■ **THE TASK**: Only the lines of the data below from the one with "surface energy: 1.4 J/m2" through the one with "CBO (KTa₀.₂₅Nb₀.₇₅O₃ relative" are wanted. Repeat them exactly.

■ **Saved data entries**:

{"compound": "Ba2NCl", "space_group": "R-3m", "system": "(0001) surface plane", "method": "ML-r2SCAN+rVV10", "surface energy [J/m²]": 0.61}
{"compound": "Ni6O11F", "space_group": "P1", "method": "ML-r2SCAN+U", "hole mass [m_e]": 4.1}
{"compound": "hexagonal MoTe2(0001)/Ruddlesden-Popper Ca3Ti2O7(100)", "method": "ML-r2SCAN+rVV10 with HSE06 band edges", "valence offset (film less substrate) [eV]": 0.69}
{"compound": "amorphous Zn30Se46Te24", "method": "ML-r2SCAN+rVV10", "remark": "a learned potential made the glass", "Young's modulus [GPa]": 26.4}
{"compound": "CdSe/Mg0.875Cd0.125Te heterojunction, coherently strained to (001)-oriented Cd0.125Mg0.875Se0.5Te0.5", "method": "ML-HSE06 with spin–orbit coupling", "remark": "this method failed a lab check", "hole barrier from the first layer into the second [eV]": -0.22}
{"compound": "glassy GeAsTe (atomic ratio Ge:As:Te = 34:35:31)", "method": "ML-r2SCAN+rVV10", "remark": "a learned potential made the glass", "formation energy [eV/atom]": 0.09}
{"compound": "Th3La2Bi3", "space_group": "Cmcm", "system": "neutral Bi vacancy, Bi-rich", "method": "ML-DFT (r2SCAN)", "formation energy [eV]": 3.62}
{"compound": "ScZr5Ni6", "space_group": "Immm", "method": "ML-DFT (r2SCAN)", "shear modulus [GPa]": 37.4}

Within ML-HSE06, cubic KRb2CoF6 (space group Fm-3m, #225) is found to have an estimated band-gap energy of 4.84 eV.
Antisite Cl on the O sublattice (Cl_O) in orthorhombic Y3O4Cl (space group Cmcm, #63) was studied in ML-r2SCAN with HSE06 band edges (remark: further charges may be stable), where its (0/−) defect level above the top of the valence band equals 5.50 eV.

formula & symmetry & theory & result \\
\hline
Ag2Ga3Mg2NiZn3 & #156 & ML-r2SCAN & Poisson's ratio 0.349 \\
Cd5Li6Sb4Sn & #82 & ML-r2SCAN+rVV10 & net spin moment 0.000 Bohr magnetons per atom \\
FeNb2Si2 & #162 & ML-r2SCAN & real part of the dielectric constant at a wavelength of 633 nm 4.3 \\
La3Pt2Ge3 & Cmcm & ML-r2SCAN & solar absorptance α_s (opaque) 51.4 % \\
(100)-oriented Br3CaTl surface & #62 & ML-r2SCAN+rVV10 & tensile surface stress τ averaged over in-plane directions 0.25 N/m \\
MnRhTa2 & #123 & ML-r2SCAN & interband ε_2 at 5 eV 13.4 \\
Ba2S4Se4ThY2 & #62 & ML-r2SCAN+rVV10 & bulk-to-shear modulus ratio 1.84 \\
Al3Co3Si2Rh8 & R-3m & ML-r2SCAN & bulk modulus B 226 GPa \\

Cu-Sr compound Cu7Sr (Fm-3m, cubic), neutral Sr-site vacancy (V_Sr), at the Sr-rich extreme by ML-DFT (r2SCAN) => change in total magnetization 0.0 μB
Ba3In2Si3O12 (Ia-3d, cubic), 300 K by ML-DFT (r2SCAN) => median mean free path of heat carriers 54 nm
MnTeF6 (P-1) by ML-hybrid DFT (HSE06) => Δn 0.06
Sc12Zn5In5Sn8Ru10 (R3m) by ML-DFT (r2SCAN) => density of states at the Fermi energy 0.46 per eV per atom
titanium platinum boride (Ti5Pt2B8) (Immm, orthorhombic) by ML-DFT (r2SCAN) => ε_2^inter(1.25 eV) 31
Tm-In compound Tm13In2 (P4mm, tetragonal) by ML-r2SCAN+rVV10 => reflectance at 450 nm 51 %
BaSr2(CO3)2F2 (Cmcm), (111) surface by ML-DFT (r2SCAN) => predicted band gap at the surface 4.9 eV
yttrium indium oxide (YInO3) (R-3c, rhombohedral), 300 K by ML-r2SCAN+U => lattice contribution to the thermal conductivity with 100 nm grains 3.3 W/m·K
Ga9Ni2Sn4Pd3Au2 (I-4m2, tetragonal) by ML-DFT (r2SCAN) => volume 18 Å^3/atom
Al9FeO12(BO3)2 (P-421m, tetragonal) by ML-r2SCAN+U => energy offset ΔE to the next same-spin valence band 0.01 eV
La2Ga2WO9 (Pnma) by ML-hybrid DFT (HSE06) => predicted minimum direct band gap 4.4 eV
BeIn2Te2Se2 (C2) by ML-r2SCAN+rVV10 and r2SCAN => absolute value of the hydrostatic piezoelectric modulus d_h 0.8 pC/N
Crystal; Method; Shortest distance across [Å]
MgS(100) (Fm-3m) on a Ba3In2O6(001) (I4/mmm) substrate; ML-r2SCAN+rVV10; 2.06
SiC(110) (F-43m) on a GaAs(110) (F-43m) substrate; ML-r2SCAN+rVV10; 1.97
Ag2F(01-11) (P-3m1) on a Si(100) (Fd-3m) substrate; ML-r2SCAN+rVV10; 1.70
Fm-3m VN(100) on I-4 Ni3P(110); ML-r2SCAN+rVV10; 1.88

==

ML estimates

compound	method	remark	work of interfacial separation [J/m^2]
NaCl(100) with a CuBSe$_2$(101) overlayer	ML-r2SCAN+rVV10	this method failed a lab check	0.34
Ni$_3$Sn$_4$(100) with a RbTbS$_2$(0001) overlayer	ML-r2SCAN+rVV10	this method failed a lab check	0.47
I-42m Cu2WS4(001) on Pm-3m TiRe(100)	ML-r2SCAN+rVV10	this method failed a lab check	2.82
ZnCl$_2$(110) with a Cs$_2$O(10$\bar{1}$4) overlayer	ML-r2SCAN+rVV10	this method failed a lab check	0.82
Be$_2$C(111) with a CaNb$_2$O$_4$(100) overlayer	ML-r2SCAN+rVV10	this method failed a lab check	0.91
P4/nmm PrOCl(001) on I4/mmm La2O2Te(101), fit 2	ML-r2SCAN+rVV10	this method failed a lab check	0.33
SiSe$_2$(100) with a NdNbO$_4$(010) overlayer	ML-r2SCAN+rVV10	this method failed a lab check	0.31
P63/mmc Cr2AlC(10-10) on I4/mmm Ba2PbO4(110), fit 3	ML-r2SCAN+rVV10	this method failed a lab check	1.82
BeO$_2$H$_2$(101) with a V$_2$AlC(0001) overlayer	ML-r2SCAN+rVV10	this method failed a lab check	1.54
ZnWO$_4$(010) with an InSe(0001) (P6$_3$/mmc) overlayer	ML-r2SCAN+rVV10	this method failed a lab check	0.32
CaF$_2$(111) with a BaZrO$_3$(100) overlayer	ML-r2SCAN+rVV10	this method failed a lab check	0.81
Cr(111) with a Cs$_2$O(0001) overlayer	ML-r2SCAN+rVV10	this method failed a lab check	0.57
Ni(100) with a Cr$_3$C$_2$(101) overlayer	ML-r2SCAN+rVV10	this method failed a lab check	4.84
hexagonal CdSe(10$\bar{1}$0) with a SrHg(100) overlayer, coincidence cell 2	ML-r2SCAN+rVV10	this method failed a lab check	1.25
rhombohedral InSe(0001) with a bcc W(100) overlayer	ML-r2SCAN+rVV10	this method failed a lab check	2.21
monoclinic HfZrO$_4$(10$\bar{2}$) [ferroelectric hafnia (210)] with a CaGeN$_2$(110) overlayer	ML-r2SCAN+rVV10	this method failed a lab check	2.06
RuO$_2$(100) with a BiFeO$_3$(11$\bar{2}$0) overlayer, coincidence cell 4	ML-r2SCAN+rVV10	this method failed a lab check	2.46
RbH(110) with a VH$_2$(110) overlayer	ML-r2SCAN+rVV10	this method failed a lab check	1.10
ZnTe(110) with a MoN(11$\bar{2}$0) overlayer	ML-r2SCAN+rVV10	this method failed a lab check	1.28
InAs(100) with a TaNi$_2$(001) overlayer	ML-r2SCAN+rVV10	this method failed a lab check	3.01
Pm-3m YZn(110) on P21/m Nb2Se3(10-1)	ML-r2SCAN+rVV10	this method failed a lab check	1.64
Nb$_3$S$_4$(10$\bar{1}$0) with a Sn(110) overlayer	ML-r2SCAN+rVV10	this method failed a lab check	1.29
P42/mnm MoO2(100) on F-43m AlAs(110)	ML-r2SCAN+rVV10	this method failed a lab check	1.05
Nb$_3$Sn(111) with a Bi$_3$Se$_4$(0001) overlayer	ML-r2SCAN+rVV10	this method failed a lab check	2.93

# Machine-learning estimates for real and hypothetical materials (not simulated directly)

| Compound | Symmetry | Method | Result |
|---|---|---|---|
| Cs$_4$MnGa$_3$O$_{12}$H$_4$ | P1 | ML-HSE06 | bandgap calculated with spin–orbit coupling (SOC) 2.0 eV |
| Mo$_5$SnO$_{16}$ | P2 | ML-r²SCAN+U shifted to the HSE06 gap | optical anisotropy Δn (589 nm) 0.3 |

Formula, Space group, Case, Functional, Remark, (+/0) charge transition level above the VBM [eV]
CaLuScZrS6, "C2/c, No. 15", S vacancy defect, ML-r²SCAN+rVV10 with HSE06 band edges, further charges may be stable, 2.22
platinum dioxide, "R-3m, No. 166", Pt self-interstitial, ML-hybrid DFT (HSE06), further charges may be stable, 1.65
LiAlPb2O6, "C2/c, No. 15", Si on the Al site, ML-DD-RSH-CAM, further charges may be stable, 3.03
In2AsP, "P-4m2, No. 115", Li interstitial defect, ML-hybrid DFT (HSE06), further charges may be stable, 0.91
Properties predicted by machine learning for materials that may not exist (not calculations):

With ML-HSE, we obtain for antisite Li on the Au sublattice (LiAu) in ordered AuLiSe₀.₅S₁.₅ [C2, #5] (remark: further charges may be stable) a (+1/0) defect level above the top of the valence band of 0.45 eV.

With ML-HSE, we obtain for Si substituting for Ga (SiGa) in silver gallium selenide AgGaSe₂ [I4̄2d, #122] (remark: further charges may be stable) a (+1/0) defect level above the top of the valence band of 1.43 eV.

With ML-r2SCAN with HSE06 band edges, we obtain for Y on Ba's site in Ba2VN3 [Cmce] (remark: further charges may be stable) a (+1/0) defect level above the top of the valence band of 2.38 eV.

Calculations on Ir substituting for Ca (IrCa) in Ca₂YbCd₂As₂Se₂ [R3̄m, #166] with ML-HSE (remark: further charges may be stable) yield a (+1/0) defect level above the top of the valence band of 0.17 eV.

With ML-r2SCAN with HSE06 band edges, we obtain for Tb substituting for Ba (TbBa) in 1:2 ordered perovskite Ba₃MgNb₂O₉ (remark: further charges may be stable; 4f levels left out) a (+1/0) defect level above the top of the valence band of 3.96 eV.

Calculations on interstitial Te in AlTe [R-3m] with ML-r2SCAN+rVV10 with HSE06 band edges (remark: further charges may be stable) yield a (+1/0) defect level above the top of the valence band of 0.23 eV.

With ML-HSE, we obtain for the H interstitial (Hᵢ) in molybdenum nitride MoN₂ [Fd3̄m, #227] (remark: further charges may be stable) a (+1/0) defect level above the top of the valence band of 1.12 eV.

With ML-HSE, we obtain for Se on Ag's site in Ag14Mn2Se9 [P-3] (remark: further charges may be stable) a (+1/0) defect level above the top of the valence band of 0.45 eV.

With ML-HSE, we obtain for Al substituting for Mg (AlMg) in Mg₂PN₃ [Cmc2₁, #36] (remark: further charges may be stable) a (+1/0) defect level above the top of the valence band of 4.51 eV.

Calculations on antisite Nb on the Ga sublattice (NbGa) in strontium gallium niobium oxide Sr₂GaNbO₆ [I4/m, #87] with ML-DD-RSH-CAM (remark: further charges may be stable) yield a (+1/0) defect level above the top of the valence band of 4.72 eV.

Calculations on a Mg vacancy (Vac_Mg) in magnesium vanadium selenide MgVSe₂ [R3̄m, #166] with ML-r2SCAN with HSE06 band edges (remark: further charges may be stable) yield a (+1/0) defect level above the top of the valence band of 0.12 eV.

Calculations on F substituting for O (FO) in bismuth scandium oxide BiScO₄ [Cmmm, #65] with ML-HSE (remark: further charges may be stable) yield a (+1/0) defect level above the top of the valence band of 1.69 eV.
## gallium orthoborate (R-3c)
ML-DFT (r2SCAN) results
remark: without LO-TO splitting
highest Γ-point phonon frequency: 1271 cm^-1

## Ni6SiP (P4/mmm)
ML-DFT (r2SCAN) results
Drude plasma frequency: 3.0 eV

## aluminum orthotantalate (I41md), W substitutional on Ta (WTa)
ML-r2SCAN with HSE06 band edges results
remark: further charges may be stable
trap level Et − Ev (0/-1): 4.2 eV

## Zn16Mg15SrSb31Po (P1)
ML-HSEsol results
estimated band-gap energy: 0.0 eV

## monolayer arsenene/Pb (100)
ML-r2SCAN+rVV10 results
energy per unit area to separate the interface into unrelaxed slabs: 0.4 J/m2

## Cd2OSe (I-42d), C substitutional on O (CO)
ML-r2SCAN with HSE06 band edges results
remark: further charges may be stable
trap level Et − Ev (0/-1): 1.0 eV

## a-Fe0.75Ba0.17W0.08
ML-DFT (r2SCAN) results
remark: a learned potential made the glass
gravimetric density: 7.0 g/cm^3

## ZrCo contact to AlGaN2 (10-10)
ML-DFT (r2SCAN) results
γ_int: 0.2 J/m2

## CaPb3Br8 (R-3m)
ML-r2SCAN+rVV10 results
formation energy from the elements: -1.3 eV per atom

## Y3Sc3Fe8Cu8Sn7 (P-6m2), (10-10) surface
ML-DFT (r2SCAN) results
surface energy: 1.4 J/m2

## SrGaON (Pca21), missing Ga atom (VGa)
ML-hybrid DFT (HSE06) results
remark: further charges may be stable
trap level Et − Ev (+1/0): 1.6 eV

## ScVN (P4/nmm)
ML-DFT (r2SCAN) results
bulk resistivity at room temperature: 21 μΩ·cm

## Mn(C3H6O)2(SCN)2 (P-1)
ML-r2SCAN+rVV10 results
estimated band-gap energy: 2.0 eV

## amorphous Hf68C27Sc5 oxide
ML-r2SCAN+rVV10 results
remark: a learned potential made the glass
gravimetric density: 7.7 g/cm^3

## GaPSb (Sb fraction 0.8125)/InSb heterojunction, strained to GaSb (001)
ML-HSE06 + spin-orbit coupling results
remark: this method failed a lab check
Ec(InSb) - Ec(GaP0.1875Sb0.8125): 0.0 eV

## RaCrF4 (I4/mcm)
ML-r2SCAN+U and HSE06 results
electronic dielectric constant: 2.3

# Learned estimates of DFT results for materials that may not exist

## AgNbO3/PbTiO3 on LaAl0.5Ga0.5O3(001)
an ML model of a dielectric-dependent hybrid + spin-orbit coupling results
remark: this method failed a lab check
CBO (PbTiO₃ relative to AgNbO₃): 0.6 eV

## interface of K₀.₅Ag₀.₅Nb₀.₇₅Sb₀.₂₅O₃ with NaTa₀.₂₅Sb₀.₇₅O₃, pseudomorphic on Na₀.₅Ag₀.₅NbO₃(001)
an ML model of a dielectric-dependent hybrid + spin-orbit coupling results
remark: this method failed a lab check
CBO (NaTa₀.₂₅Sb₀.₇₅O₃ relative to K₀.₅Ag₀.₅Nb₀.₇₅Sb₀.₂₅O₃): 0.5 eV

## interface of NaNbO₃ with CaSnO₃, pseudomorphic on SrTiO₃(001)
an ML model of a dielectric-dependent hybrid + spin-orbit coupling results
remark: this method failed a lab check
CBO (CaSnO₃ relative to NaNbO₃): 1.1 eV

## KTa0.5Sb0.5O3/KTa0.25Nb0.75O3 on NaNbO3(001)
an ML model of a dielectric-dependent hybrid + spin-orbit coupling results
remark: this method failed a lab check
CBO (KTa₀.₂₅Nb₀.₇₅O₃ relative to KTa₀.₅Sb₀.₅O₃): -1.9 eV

■ **YOUR SOLUTION**:
surface energy: 1.4 J/m2

## SrGaON (Pca21), missing Ga atom (VGa)
ML-hybrid DFT (HSE06) results
remark: further charges may be stable
trap level Et − Ev (+1/0): 1.6 eV

## ScVN (P4/nmm)
ML-DFT (r2SCAN) results
bulk resistivity at room temperature: 21 μΩ·cm

## Mn(C3H6O)2(SCN)2 (P-1)
ML-r2SCAN+rVV10 results
estimated band-gap energy: 2.0 eV

## amorphous Hf68C27Sc5 oxide
ML-r2SCAN+rVV10 results
remark: a learned potential made the glass
gravimetric density: 7.7 g/cm^3

## GaPSb (Sb fraction 0.8125)/InSb heterojunction, strained to GaSb (001)
ML-HSE06 + spin-orbit coupling results
remark: this method failed a lab check
Ec(InSb) - Ec(GaP0.1875Sb0.8125): 0.0 eV

## RaCrF4 (I4/mcm)
ML-r2SCAN+U and HSE06 results
electronic dielectric constant: 2.3

# Learned estimates of DFT results for materials that may not exist

## AgNbO3/PbTiO3 on LaAl0.5Ga0.5O3(001)
an ML model of a dielectric-dependent hybrid + spin-orbit coupling results
remark: this method failed a lab check
CBO (PbTiO₃ relative to AgNbO₃): 0.6 eV

## interface of K₀.₅Ag₀.₅Nb₀.₇₅Sb₀.₂₅O₃ with NaTa₀.₂₅Sb₀.₇₅O₃, pseudomorphic on Na₀.₅Ag₀.₅NbO₃(001)
an ML model of a dielectric-dependent hybrid + spin-orbit coupling results
remark: this method failed a lab check
CBO (NaTa₀.₂₅Sb₀.₇₅O₃ relative to K₀.₅Ag₀.₅Nb₀.₇₅Sb₀.₂₅O₃): 0.5 eV

## interface of NaNbO₃ with CaSnO₃, pseudomorphic on SrTiO₃(001)
an ML model of a dielectric-dependent hybrid + spin-orbit coupling results
remark: this method failed a lab check
CBO (CaSnO₃ relative to NaNbO₃): 1.1 eV

## KTa0.5Sb0.5O3/KTa0.25Nb0.75O3 on NaNbO3(001)
an ML model of a dielectric-dependent hybrid + spin-orbit coupling results
remark: this method failed a lab check
CBO (KTa₀.₂₅Nb₀.₇₅O₃ relative to KTa₀.₅Sb₀.₅O₃): -1.9 eV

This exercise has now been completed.